From the data underneath, reproduce exactly the stretch that begins at the line with "5d) -2.87 eV |" and ends after the line with "As 4s) 1.7 |".

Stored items
━━━━
First-principles data

| Compound | Symmetry | Theory | Result |
|---|---|---|---|
| rhombohedral PaPu₆O₁₂ (protactinium plutonium oxide) | R-3 | r²SCAN+U | electrons per atom (filled shells, Pa 6d) 1.6; band centre from the Fermi level (filled shells, Pa 6d) -5.49 eV; electrons per atom (filled shells, Pa 5f) 1.5; band centre from the Fermi level (filled shells, Pa 5f) -4.07 eV; electrons per atom (filled shells, Pu 6d) 1.2; band centre from the Fermi level (filled shells, Pu 6d) -4.85 eV |
| monoclinic C₁₀H₁₆O | P2₁ | r²SCAN+rVV10 | electrons per atom (filled shells, C 2p) 2.9; band centre from the valence band top (filled shells, C 2p) -4.39 eV; electrons per atom (filled shells, H 1s) 0.7; band centre from the valence band top (filled shells, H 1s) -4.82 eV; electrons per atom (filled shells, O 2p) 4.6; band centre from the valence band top (filled shells, O 2p) -3.55 eV |
| orthorhombic Ag-Zn compound Ag₄Zn | Immm | DFT (r2SCAN) | electrons per atom (filled shells, Ag 4d) 9.9; band centre from the Fermi level (filled shells, Ag 4d) -4.93 eV; electrons per atom (filled shells, Zn 3d) 10; band centre from the Fermi level (filled shells, Zn 3d) -7.73 eV |
| hexagonal Ti-Ga compound Ti₅Ga₃ | P6₃/mcm | DFT (r2SCAN) | electrons per atom (filled shells, Ti 3d) 2.8; band centre from the Fermi level (filled shells, Ti 3d) -1.20 eV; electrons per atom (filled shells, Ga 4s) 1.2; band centre from the Fermi level (filled shells, Ga 4s) -6.46 eV; electrons per atom (filled shells, Ga 4p) 2.7; band centre from the Fermi level (filled shells, Ga 4p) -2.09 eV |
| tetragonal Mn-Rh-Pt compound Mn₆RhPt | P4/mmm | DFT (r2SCAN) | electrons per atom (filled shells, Mn 3d) 5.6; band centre from the Fermi level (filled shells, Mn 3d) -3.47 eV; electrons per atom (filled shells, Rh 4d) 8.5; band centre from the Fermi level (filled shells, Rh 4d) -2.96 eV; electrons per atom (filled shells, Pt 5d) 9.1; band centre from the Fermi level (filled shells, Pt 5d) -4.23 eV |
| MnRuAs2 | Pmn21 | DFT (r2SCAN) | electrons per atom (filled shells, As 4p) 3.6; band centre from the Fermi level (filled shells, As 4p) -4.33 eV |
| Pb5SnS6 | C2/m | r²SCAN+rVV10 | electrons per atom (filled shells, S 3p) 4.7; band centre from the valence band top (filled shells, S 3p) -3.12 eV |
| orthorhombic La₂AuSe (lanthanum gold selenide) | Cmcm | r²SCAN+rVV10 | electrons per atom (filled shells, Se 4p) 4.4; band centre from the Fermi level (filled shells, Se 4p) -4.29 eV |
| monoclinic BiPaS₄ (bismuth protactinium sulfide) | C2/m | r²SCAN+rVV10 | electrons per atom (filled shells, Bi 6s) 2.0; band centre from the valence band top (filled shells, Bi 6s) -9.45 eV; electrons per atom (filled shells, Bi 6p) 2.1; electrons per atom (filled shells, Pa 6d) 2.7; electrons per atom (filled shells, Pa 5f) 1.7; band centre from the valence band top (filled shells, Pa 5f) -1.21 eV |
| tetragonal LaCoB (lanthanum cobalt boride) | P4/nmm | r²SCAN+rVV10 | electrons per atom (filled shells, B 2p) 2.5; band centre from the Fermi level (filled shells, B 2p) -3.17 eV |
| monoclinic Na₄HgSe₃ (sodium mercury selenide) | Cc | r²SCAN+rVV10 | electrons per atom (filled shells, Hg 5d) 9.9; band centre from the valence band top (filled shells, Hg 5d) -6.29 eV; electrons per atom (filled shells, Se 4p) 5.2; band centre from the valence band top (filled shells, Se 4p) -1.16 eV |
| monoclinic Cs₂K₂Au₂O (cesium potassium gold oxide) | C2/m | DFT (r2SCAN) | electrons per atom (filled shells, Cs 5p) 5.9; band centre from the valence band top (filled shells, Cs 5p) -8.67 eV; electrons per atom (filled shells, K 3p) 6.0; band centre from the valence band top (filled shells, K 3p) -14.20 eV; electrons per atom (filled shells, Au 5d) 9.9; band centre from the valence band top (filled shells, Au 5d) -2.87 eV |
| hexagonal SrMgSi (strontium magnesium silicide) | P6₃/mmc | DFT (r2SCAN) | electrons per atom (filled shells, Si 3p) 4.4; band centre from the valence band top (filled shells, Si 3p) -1.74 eV |
| tetragonal Mn₂CoInC (manganese cobalt indium carbide) | P4/mmm | DFT (r2SCAN) | electrons per atom (filled shells, Mn 3d) 5.6; band centre from the Fermi level (filled shells, Mn 3d) -3.06 eV; electrons per atom (filled shells, Co 3d) 7.7; band centre from the Fermi level (filled shells, Co 3d) -2.38 eV; electrons per atom (filled shells, In 5s) 1.3; band centre from the Fermi level (filled shells, In 5s) -7.12 eV |
| SrAcPd2 | Amm2 | DFT (r2SCAN) | electrons per atom (filled shells, Ac 6d) 2.2; band centre from the Fermi level (filled shells, Ac 6d) -2.27 eV; electrons per atom (filled shells, Ac 5f) 0.3; band centre from the Fermi level (filled shells, Ac 5f) -2.35 eV; electrons per atom (filled shells, Pd 4d) 9.4; band centre from the Fermi level (filled shells, Pd 4d) -3.02 eV |
| orthorhombic LaAu₅Ge₂ (lanthanum gold germanide) | Immm | DFT (r2SCAN) | electrons per atom (filled shells, La 5d) 2.0; band centre from the Fermi level (filled shells, La 5d) -2.90 eV; electrons per atom (filled shells, La 4f) 0.2; band centre from the Fermi level (filled shells, La 4f) -2.07 eV; electrons per atom (filled shells, Au 5d) 9.6; band centre from the Fermi level (filled shells, Au 5d) -4.83 eV |
| orthorhombic Ba₇Ga₄As₉ (barium gallium arsenide) | Pmmn | r²SCAN+rVV10 | electrons per atom (filled shells, Ba 5p) 6.0; band centre from the Fermi level (filled shells, Ba 5p) -13.46 eV; electrons per atom (filled shells, Ga 4s) 1.1; band centre from the Fermi level (filled shells, Ga 4s) -7.10 eV; electrons per atom (filled shells, Ga 4p) 2.0; electrons per atom (filled shells, As 4s) 1.7 |
| cubic ordered AlSb₀.₇₅As₀.₂₅ | P-43m | r²SCAN+rVV10 | electrons per atom (filled shells, Al 3p) 1.9; electrons per atom (filled shells, Sb 5s) 1.4; band centre from the valence band top (filled shells, Sb 5s) -9.39 eV; electrons per atom (filled shells, Sb 5p) 3.7; band centre from the valence band top (filled shells, Sb 5p) -2.48 eV; electrons per atom (filled shells, As 4s) 1.5 |
| tetragonal MnPt₆Sb (manganese platinum antimonide) | P4/mmm | DFT (r2SCAN) | electrons per atom (filled shells, Mn 3d) 5.4; band centre from the Fermi level (filled shells, Mn 3d) -2.91 eV; electrons per atom (filled shells, Pt 5d) 9.0; band centre from the Fermi level (filled shells, Pt 5d) -3.45 eV; electrons per atom (filled shells, Sb 5s) 1.7; band centre from the Fermi level (filled shells, Sb 5s) -10.14 eV |
| monoclinic La₂SnTe₄ (lanthanum tin telluride) | C2/m | r²SCAN+rVV10 | electrons per atom (filled shells, Te 5s) 1.7; band centre from the valence band top (filled shells, Te 5s) -10.45 eV; electrons per atom (filled shells, Te 5p) 4.5; band centre from the valence band top (filled shells, Te 5p) -1.92 eV |
| orthorhombic La₃ScS₆ (lanthanum scandium sulfide) | Pnnm | DFT (r2SCAN) | electrons per atom (filled shells, La 5d) 1.8; electrons per atom (filled shells, La 4f) 0.2; band centre from the valence band top (filled shells, La 4f) -1.73 eV; electrons per atom (filled shells, Sc 3d) 1.6; electrons per atom (filled shells, S 3p) 4.7; band centre from the valence band top (filled shells, S 3p) -2.18 eV |
| orthorhombic Na₂CoFeF₈ (sodium cobalt iron fluoride) | Cmmm | r²SCAN+U | electrons per atom (filled shells, Co 3d) 6.6; band centre from the valence band top (filled shells, Co 3d) -4.78 eV; electrons per atom (filled shells, Fe 3d) 5.5; band centre from the valence band top (filled shells, Fe 3d) -5.41 eV; electrons per atom (filled shells, F 2p) 5.7; band centre from the valence band top (filled shells, F 2p) -2.41 eV |
| orthorhombic La₂MoTe₃O₁₂ | Pnma | DFT (r2SCAN) | electrons per atom (filled shells, La 5d) 1.1; band centre from the valence band top (filled shells, La 5d) -2.81 eV; electrons per atom (filled shells, La 4f) 0.2; band centre from the valence band top (filled shells, La 4f) -1.86 eV; electrons per atom (filled shells, Mo 4d) 3.4; band centre from the valence band top (filled shells, Mo 4d) -3.86 eV |
| orthorhombic CsBiCdTe₃ (cesium bismuth cadmium telluride) | Cmcm | r²SCAN+rVV10 | electrons per atom (filled shells, Cs 5p) 6.0; band centre from the valence band top (filled shells, Cs 5p) -8.28 eV; electrons per atom (filled shells, Bi 6s) 2.0; band centre from the valence band top (filled shells, Bi 6s) -10.42 eV; electrons per atom (filled shells, Bi 6p) 2.5; electrons per atom (filled shells, Cd 4d) 10 |
| orthorhombic Ba-Zn-Ga compound Ba₆Zn₅Ga | Cmmm | DFT (r2SCAN) | electrons per atom (filled shells, Ba 5p) 6.0; band centre from the Fermi level (filled shells, Ba 5p) -14.06 eV; electrons per atom (filled shells, Zn 3d) 10; band centre from the Fermi level (filled shells, Zn 3d) -7.23 eV; electrons per atom (filled shells, Ga 4s) 1.7; band centre from the Fermi level (filled shells, Ga 4s) -5.49 eV |
| orthorhombic Ba-Rh-Sn compound BaRhSn₄ | Cmcm | DFT (r2SCAN) | electrons per atom (filled shells, Sn 5p) 2.7; band centre from the Fermi level (filled shells, Sn 5p) -2.99 eV |
| monoclinic NiTi₄O₄(PO₄)₄ | P2₁/c | r²SCAN+U | electrons per atom (filled shells, Ni 3d) 8.1; band centre from the valence band top (filled shells, Ni 3d) -2.55 eV; electrons per atom (filled shells, Ti 3d) 1.9; band centre from the valence band top (filled shells, Ti 3d) -3.48 eV; electrons per atom (filled shells, P 3p) 1.0; band centre from the valence band top (filled shells, P 3p) -5.27 eV |
| YMg14Hf | Amm2 | DFT (r2SCAN) | electrons per atom (filled shells, Y 4d) 2.9; band centre from the Fermi level (filled shells, Y 4d) -1.35 eV; electrons per atom (filled shells, Hf 5d) 3.7; band centre from the Fermi level (filled shells, Hf 5d) -1.16 eV |
| trigonal YPd₃As₂ (yttrium palladium arsenide) | P-3m1 | DFT (r2SCAN) | electrons per atom (filled shells, Y 4d) 2.1; band centre from the Fermi level (filled shells, Y 4d) -3.01 eV; electrons per atom (filled shells, Pd 4d) 9.2; band centre from the Fermi level (filled shells, Pd 4d) -3.37 eV; electrons per atom (filled shells, As 4s) 1.6; band centre from the Fermi level (filled shells, As 4s) -11.89 eV |
| monoclinic CoFeCm₂O₆ | P2₁/c | r²SCAN+U | electrons per atom (filled shells, Co 3d) 7.1; band centre from the valence band top (filled shells, Co 3d) -2.86 eV; electrons per atom (filled shells, Fe 3d) 5.7; band centre from the valence band top (filled shells, Fe 3d) -6.01 eV; electrons per atom (filled shells, Cm 6d) 1.2; band centre from the valence band top (filled shells, Cm 6d) -3.59 eV |
| trigonal LaYNpO₆ (lanthanum yttrium neptunium oxide) | P-31c | r²SCAN+U | electrons per atom (filled shells, Np 6d) 1.6; band centre from the valence band top (filled shells, Np 6d) -3.10 eV; electrons per atom (filled shells, Np 5f) 3.5; band centre from the valence band top (filled shells, Np 5f) -1.34 eV; electrons per atom (filled shells, O 2p) 4.7; band centre from the valence band top (filled shells, O 2p) -1.94 eV |
| orthorhombic Ba₄P₂O | Cmce | r²SCAN+rVV10 | electrons per atom (filled shells, Ba 5p) 5.9; band centre from the valence band top (filled shells, Ba 5p) -12.92 eV; electrons per atom (filled shells, P 3p) 4.8; band centre from the valence band top (filled shells, P 3p) -0.74 eV; electrons per atom (filled shells, O 2p) 5.3; band centre from the valence band top (filled shells, O 2p) -2.60 eV |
━━━━
* [SOLVED PROBLEM]
| monoclinic Cs₂K₂Au₂O (cesium potassium gold oxide) | C2/m | DFT (r2SCAN) | electrons per atom (filled shells, Cs 5p) 5.9; band centre from the valence band top (filled shells, Cs 5p) -8.67 eV; electrons per atom (filled shells, K 3p) 6.0; band centre from the valence band top (filled shells, K 3p) -14.20 eV; electrons per atom (filled shells, Au 5d) 9.9; band centre from the valence band top (filled shells, Au 5d) -2.87 eV |
| hexagonal SrMgSi (strontium magnesium silicide) | P6₃/mmc | DFT (r2SCAN) | electrons per atom (filled shells, Si 3p) 4.4; band centre from the valence band top (filled shells, Si 3p) -1.74 eV |
| tetragonal Mn₂CoInC (manganese cobalt indium carbide) | P4/mmm | DFT (r2SCAN) | electrons per atom (filled shells, Mn 3d) 5.6; band centre from the Fermi level (filled shells, Mn 3d) -3.06 eV; electrons per atom (filled shells, Co 3d) 7.7; band centre from the Fermi level (filled shells, Co 3d) -2.38 eV; electrons per atom (filled shells, In 5s) 1.3; band centre from the Fermi level (filled shells, In 5s) -7.12 eV |
| SrAcPd2 | Amm2 | DFT (r2SCAN) | electrons per atom (filled shells, Ac 6d) 2.2; band centre from the Fermi level (filled shells, Ac 6d) -2.27 eV; electrons per atom (filled shells, Ac 5f) 0.3; band centre from the Fermi level (filled shells, Ac 5f) -2.35 eV; electrons per atom (filled shells, Pd 4d) 9.4; band centre from the Fermi level (filled shells, Pd 4d) -3.02 eV |
| orthorhombic LaAu₅Ge₂ (lanthanum gold germanide) | Immm | DFT (r2SCAN) | electrons per atom (filled shells, La 5d) 2.0; band centre from the Fermi level (filled shells, La 5d) -2.90 eV; electrons per atom (filled shells, La 4f) 0.2; band centre from the Fermi level (filled shells, La 4f) -2.07 eV; electrons per atom (filled shells, Au 5d) 9.6; band centre from the Fermi level (filled shells, Au 5d) -4.83 eV |
| orthorhombic Ba₇Ga₄As₉ (barium gallium arsenide) | Pmmn | r²SCAN+rVV10 | electrons per atom (filled shells, Ba 5p) 6.0; band centre from the Fermi level (filled shells, Ba 5p) -13.46 eV; electrons per atom (filled shells, Ga 4s) 1.1; band centre from the Fermi level (filled shells, Ga 4s) -7.10 eV; electrons per atom (filled shells, Ga 4p) 2.0; electrons per atom (filled shells, As 4s) 1.7 |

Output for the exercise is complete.